§ Task objective: Say how many of the lines below include the word "glass", and write nothing else.

Collected data:
=== Section Start ===
Surrogate-model predictions for materials that may not exist

Task: estimate the ML-HSE06+SOC result for an In0.6875Al0.3125As0.8125P0.1875/AlAs heterostructure, (001) orientation, at the in-plane lattice constant of GaP (remark: this method failed a lab check).
Answer: ΔEv (first layer relative to the second layer) 0.56 eV

Q: What does ML-r2SCAN+rVV10 give for BaIn2As2 (P21/c) (remark: without LO-TO splitting)?
A: The highest Γ-point phonon frequency is 215 cm⁻¹.

Q: What does ML-DFT (r2SCAN) give for glassy 72.7SiO2·20.3ZrO2·7Na2O (remark: a learned potential made the glass)?
A: The total dielectric constant (electronic + ionic) is 6.39.

Task: estimate the ML-r2SCAN+rVV10 result for a monoclinic BiVO4(010)/rhombohedral NaHoS2(0001) stack (remark: this method failed a lab check).
Answer: W_sep 0.44 J m⁻²

Q: What does ML-r2SCAN+rVV10 give for glassy 55.7SiO2·14.6P2O5·12B2O3·17.7TiO2 (remark: a learned potential made the glass)?
A: The density ρ is 2.40 g/cc.

Q: What does ML-DFT (r2SCAN) give for NiAl on InAlAs2(001)?
A: The specific interface energy γi is 1.30 J m⁻².

Task: estimate the ML-DFT (r2SCAN) result for Pd5InSb (P4/mmm).
Answer: estimated band-gap energy 0.00 eV

Q: What does ML-DFT (r2SCAN) give for TiC on c-BN(001)?
A: The specific interface energy γi is 2.51 J m⁻².

Task: estimate the ML-DFT (r2SCAN) result for melt-quenched amorphous W63Ba26Ti11 (remark: a learned potential made the glass; the modulus is about 15% above a fully relaxed glass's).
Answer: elastic modulus 47.7 GPa

Task: estimate the ML-r2SCAN+U result for Pb2La2Cu3FeO10 (Pbam).
Answer: B0 124 GPa

Q: What does ML-r2SCAN+rVV10 give for the (0001) face of LiGa2P4 (R-3m)?
A: The γ_surf is 0.26 J m⁻².

Task: estimate the ML-r2SCAN+rVV10 result for amorphous Ge53Al47 oxide (remark: a learned potential made the glass).
Answer: density ρ 3.81 g/cc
=== Section End ===
§ Output for this task: 4